What the task requires. Quote the full listing word for word.

....

Computed values

GGA-PBEsol predicts that ZrIrPtZn (I-4m2) has an elastic constant C13 of 182.0 GPa, an elastic constant C33 of 305.2 GPa, an elastic constant C44 of 94.39 GPa, a Drude plasma energy (mean over directions) of 5.459 eV, a Drude plasma energy (in the basal plane) of 3.570 eV and a Drude plasma energy (along c) of 7.994 eV.
GGA-PBEsol predicts that Sc2IrAg (P4/mmm) has an elastic constant C13 of 103.7 GPa, an elastic constant C33 of 192.1 GPa, an elastic constant C44 of 62.72 GPa, a Poisson's ratio (Hill average) of 0.334, a longitudinal speed of sound in a polycrystal of 4.668 km/s and a transverse speed of sound in a polycrystal of 2.328 km/s.
GGA-PBEsol gives Ru2Ni (I4/mmm) an elastic constant C13 of 217.9 GPa, an elastic constant C33 of 390.8 GPa, an elastic constant C44 of 188.6 GPa, a Drude plasma energy (mean over directions) of 6.711 eV, a Drude plasma energy (in the basal plane) of 7.294 eV and a Drude plasma energy (along c) of 5.357 eV.
GGA-PBEsol predicts that La2PtAu (R3m) has an elastic constant C13 of 59.60 GPa, an elastic constant C33 of 102.4 GPa, an elastic constant C44 of 29.84 GPa, a Drude plasma energy (mean over directions) of 3.123 eV, a Drude plasma energy (in the basal plane) of 3.230 eV and a Drude plasma energy (along c) of 2.897 eV.
GGA-PBEsol gives MoIr (P4/mmm) an elastic constant C13 of 239.8 GPa, an elastic constant C33 of 565.1 GPa, an elastic constant C44 of 243.5 GPa, a Poisson's ratio (Hill average) of 0.261, a longitudinal speed of sound in a polycrystal of 6.055 km/s and a transverse speed of sound in a polycrystal of 3.443 km/s.
GGA-PBEsol predicts that SrCaPBr (R3m) has an elastic constant C13 of 20.54 GPa, an elastic constant C33 of 51.87 GPa, an elastic constant C44 of 19.51 GPa, a Poisson's ratio (Hill average) of 0.248, a longitudinal speed of sound in a polycrystal of 4.277 km/s and a transverse speed of sound in a polycrystal of 2.475 km/s.
GGA-PBEsol predicts that TaPd2In (P4/mmm) has an elastic constant C13 of 149.2 GPa, an elastic constant C33 of 220.2 GPa, an elastic constant C44 of 83.86 GPa, a Drude plasma energy (mean over directions) of 6.029 eV, a Drude plasma energy (in the basal plane) of 6.167 eV and a Drude plasma energy (along c) of 5.745 eV.
HISS gives NaRhTe2 (R-3m) an elastic constant C13 of 25.18 GPa, an elastic constant C33 of 55.20 GPa, an elastic constant C44 of 15.97 GPa, a Poisson's ratio (Hill average) of 0.278, a longitudinal speed of sound in a polycrystal of 3.598 km/s and a transverse speed of sound in a polycrystal of 1.995 km/s.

....

Solution to the problem.
Computed values

GGA-PBEsol predicts that ZrIrPtZn (I-4m2) has an elastic constant C13 of 182.0 GPa, an elastic constant C33 of 305.2 GPa, an elastic constant C44 of 94.39 GPa, a Drude plasma energy (mean over directions) of 5.459 eV, a Drude plasma energy (in the basal plane) of 3.570 eV and a Drude plasma energy (along c) of 7.994 eV.
GGA-PBEsol predicts that Sc2IrAg (P4/mmm) has an elastic constant C13 of 103.7 GPa, an elastic constant C33 of 192.1 GPa, an elastic constant C44 of 62.72 GPa, a Poisson's ratio (Hill average) of 0.334, a longitudinal speed of sound in a polycrystal of 4.668 km/s and a transverse speed of sound in a polycrystal of 2.328 km/s.
GGA-PBEsol gives Ru2Ni (I4/mmm) an elastic constant C13 of 217.9 GPa, an elastic constant C33 of 390.8 GPa, an elastic constant C44 of 188.6 GPa, a Drude plasma energy (mean over directions) of 6.711 eV, a Drude plasma energy (in the basal plane) of 7.294 eV and a Drude plasma energy (along c) of 5.357 eV.
GGA-PBEsol predicts that La2PtAu (R3m) has an elastic constant C13 of 59.60 GPa, an elastic constant C33 of 102.4 GPa, an elastic constant C44 of 29.84 GPa, a Drude plasma energy (mean over directions) of 3.123 eV, a Drude plasma energy (in the basal plane) of 3.230 eV and a Drude plasma energy (along c) of 2.897 eV.
GGA-PBEsol gives MoIr (P4/mmm) an elastic constant C13 of 239.8 GPa, an elastic constant C33 of 565.1 GPa, an elastic constant C44 of 243.5 GPa, a Poisson's ratio (Hill average) of 0.261, a longitudinal speed of sound in a polycrystal of 6.055 km/s and a transverse speed of sound in a polycrystal of 3.443 km/s.
GGA-PBEsol predicts that SrCaPBr (R3m) has an elastic constant C13 of 20.54 GPa, an elastic constant C33 of 51.87 GPa, an elastic constant C44 of 19.51 GPa, a Poisson's ratio (Hill average) of 0.248, a longitudinal speed of sound in a polycrystal of 4.277 km/s and a transverse speed of sound in a polycrystal of 2.475 km/s.
GGA-PBEsol predicts that TaPd2In (P4/mmm) has an elastic constant C13 of 149.2 GPa, an elastic constant C33 of 220.2 GPa, an elastic constant C44 of 83.86 GPa, a Drude plasma energy (mean over directions) of 6.029 eV, a Drude plasma energy (in the basal plane) of 6.167 eV and a Drude plasma energy (along c) of 5.745 eV.
HISS gives NaRhTe2 (R-3m) an elastic constant C13 of 25.18 GPa, an elastic constant C33 of 55.20 GPa, an elastic constant C44 of 15.97 GPa, a Poisson's ratio (Hill average) of 0.278, a longitudinal speed of sound in a polycrystal of 3.598 km/s and a transverse speed of sound in a polycrystal of 1.995 km/s.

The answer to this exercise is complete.